WORK INSTRUCTION: When the line with "is 0.64 eV." appears below, start repeating lines exactly, and keep going through the line with "Task: estimate the ML-r2SCAN+rVV10"; add nothing outside that span.

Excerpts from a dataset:
========

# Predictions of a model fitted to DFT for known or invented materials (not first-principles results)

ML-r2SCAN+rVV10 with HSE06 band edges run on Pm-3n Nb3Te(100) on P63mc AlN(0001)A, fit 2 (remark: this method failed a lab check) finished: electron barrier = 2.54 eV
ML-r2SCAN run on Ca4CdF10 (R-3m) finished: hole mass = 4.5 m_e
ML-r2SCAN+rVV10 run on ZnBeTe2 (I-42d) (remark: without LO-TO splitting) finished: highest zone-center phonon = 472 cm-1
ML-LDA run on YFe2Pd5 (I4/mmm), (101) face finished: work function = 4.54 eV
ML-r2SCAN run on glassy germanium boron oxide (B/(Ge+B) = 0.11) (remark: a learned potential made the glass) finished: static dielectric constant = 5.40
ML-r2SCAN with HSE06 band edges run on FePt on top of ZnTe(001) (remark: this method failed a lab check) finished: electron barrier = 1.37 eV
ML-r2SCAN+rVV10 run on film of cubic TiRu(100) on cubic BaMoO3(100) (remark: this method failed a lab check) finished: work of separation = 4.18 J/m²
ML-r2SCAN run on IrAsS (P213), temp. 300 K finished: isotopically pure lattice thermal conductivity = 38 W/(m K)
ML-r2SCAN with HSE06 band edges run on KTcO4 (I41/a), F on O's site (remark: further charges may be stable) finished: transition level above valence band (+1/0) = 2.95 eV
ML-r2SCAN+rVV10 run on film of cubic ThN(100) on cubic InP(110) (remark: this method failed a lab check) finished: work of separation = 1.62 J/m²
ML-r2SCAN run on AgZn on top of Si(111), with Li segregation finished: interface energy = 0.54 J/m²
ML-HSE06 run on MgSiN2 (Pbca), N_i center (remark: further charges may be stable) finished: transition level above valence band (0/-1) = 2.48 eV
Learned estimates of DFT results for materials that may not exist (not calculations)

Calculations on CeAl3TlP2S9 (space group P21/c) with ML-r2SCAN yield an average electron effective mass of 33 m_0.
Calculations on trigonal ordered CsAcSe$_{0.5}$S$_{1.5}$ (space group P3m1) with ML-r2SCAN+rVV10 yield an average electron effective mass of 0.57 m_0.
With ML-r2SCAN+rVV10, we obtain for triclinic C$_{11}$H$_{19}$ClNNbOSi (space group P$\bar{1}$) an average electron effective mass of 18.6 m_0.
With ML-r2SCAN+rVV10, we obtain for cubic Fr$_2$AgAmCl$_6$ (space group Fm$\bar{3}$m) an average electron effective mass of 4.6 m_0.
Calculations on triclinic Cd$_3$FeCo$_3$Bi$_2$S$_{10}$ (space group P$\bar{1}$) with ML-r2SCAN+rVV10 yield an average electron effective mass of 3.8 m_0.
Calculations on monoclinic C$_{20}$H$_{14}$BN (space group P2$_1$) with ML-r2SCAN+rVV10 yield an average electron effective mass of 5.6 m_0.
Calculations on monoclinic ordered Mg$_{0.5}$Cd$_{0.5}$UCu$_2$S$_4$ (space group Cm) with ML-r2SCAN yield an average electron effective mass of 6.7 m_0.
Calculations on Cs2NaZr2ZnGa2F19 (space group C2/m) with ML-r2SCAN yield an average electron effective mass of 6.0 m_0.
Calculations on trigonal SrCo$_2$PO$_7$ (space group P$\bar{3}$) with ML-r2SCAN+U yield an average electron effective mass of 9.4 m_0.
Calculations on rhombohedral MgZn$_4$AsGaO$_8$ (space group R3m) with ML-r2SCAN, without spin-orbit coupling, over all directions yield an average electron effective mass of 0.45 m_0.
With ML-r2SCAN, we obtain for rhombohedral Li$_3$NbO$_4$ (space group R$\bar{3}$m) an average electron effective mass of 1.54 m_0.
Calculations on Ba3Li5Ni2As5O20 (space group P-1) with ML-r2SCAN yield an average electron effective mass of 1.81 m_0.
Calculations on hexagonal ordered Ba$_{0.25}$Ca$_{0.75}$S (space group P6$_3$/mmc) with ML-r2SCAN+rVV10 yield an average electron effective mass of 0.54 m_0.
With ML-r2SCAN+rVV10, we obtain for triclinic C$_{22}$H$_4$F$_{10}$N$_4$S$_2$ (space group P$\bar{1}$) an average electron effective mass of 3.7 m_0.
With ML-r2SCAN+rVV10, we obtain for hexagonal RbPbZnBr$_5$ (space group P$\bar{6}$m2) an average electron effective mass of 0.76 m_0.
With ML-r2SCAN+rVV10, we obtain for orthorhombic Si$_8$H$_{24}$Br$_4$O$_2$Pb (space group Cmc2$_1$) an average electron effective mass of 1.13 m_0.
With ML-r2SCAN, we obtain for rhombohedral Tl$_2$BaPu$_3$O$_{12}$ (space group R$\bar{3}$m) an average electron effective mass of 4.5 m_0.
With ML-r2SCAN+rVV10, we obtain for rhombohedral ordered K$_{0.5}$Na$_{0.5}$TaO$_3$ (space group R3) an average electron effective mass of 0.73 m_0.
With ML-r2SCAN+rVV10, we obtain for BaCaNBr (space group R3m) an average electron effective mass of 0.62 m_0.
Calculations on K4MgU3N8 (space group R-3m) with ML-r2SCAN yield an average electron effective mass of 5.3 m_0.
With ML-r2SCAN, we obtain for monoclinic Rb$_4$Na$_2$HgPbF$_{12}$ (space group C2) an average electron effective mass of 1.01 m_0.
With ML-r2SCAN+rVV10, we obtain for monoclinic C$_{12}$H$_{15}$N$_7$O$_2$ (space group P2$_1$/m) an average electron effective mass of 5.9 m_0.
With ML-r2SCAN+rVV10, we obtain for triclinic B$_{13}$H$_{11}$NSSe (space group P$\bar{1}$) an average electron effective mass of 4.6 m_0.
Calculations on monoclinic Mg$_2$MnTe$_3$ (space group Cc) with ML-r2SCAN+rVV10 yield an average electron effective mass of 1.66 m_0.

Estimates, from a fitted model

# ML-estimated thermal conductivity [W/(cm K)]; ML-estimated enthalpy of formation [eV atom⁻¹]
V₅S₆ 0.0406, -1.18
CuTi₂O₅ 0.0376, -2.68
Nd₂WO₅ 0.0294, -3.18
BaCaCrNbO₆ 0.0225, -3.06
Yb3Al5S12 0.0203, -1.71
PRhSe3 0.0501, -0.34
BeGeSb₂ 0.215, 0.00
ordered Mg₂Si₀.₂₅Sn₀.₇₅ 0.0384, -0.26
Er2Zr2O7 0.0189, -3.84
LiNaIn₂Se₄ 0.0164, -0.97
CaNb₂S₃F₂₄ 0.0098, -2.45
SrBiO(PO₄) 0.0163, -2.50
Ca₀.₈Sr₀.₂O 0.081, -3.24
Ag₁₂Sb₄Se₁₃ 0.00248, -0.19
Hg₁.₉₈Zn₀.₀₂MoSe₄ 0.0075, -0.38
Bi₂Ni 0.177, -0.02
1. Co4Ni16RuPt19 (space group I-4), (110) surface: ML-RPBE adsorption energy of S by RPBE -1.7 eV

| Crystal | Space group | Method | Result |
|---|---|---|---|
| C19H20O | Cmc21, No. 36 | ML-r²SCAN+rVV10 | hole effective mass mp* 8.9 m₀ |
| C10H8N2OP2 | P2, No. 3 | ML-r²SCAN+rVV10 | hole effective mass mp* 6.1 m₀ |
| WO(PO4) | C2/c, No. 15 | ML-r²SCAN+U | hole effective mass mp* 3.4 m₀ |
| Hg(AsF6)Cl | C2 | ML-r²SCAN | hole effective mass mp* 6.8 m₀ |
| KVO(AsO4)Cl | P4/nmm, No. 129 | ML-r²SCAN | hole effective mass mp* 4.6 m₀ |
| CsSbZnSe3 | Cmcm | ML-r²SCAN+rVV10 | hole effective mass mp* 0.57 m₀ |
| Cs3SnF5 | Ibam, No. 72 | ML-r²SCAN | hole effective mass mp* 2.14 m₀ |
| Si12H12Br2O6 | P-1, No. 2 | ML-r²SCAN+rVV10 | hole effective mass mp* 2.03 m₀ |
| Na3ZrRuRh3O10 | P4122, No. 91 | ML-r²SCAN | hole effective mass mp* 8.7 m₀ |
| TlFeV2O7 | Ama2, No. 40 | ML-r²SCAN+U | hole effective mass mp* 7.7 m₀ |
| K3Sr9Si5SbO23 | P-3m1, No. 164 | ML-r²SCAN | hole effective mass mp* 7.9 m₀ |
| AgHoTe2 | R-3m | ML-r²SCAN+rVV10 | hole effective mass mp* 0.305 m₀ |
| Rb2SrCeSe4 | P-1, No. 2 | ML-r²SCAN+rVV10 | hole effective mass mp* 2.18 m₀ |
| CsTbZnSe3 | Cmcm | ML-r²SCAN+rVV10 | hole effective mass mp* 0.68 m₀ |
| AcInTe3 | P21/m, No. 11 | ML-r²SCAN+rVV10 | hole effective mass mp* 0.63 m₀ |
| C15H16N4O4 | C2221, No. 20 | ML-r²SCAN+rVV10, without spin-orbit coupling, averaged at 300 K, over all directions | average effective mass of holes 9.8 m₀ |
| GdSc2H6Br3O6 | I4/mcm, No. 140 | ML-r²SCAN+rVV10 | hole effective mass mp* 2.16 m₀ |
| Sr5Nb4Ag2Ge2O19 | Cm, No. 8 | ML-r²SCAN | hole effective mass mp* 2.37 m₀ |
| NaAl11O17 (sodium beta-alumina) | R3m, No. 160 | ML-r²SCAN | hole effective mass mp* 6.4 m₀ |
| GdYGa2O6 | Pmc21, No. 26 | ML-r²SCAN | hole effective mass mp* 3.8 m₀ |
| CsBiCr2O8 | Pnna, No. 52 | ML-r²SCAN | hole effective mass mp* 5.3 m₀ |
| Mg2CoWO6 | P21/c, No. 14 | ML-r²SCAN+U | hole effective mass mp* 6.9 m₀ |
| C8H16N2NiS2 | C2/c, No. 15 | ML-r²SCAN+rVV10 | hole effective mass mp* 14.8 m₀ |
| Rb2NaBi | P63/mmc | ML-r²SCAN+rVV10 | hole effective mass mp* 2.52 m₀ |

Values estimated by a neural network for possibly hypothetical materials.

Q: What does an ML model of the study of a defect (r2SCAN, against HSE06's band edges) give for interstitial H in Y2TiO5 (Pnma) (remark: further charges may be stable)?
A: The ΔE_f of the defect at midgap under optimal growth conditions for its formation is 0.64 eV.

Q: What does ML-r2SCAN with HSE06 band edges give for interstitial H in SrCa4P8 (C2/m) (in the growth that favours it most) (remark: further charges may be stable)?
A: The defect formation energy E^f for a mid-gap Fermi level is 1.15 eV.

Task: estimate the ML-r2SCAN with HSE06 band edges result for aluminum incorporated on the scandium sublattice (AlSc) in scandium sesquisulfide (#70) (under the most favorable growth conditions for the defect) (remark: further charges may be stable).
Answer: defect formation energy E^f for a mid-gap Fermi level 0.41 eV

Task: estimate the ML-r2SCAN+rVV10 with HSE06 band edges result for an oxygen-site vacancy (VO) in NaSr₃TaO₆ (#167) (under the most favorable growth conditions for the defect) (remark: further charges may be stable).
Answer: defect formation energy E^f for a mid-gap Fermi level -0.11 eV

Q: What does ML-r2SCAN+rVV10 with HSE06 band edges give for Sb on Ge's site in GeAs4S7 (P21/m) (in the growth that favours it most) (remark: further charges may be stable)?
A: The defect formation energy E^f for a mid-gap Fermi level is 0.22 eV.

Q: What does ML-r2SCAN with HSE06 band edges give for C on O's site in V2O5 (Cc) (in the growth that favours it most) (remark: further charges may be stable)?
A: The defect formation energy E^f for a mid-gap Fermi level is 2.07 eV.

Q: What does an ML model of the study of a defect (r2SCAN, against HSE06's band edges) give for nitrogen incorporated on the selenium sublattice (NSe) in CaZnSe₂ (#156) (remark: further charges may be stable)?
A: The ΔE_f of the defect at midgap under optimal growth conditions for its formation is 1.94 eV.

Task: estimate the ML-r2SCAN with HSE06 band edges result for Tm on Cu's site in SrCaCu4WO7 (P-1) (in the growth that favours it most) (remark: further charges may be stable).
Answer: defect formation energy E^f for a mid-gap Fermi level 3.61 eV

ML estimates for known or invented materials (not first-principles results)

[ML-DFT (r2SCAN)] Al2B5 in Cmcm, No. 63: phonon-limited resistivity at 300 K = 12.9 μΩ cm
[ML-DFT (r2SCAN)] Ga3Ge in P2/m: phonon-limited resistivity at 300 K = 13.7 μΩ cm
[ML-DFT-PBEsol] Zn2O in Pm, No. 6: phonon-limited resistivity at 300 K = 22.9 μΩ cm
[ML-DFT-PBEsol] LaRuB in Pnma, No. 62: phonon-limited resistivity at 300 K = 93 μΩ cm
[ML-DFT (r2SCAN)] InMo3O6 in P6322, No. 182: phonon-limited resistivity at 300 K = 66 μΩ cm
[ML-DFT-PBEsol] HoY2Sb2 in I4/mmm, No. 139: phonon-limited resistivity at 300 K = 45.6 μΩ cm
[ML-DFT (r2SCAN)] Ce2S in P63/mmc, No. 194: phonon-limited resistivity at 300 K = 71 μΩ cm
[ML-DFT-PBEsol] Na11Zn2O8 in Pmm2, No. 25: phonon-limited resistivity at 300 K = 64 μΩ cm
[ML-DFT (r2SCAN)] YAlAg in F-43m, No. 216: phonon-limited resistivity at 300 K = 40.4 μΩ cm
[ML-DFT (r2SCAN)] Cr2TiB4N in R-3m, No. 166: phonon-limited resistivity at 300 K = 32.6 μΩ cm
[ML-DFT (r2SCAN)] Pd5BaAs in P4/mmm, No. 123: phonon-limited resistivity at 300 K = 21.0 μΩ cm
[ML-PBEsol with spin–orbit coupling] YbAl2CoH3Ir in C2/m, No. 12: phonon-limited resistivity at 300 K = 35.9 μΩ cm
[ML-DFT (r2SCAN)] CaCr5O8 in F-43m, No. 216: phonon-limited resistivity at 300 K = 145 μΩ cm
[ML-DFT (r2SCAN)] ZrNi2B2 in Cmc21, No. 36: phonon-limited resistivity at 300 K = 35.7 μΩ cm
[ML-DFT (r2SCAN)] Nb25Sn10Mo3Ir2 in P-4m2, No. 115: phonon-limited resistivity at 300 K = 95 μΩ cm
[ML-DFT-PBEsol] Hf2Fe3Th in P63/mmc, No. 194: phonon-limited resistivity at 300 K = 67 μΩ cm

========

SOLUTION TO THE EXERCISE:
A: The ΔE_f of the defect at midgap under optimal growth conditions for its formation is 0.64 eV.

Q: What does ML-r2SCAN with HSE06 band edges give for interstitial H in SrCa4P8 (C2/m) (in the growth that favours it most) (remark: further charges may be stable)?
A: The defect formation energy E^f for a mid-gap Fermi level is 1.15 eV.

Task: estimate the ML-r2SCAN with HSE06 band edges result for aluminum incorporated on the scandium sublattice (AlSc) in scandium sesquisulfide (#70) (under the most favorable growth conditions for the defect) (remark: further charges may be stable).
Answer: defect formation energy E^f for a mid-gap Fermi level 0.41 eV

Task: estimate the ML-r2SCAN+rVV10 with HSE06 band edges result for an oxygen-site vacancy (VO) in NaSr₃TaO₆ (#167) (under the most favorable growth conditions for the defect) (remark: further charges may be stable).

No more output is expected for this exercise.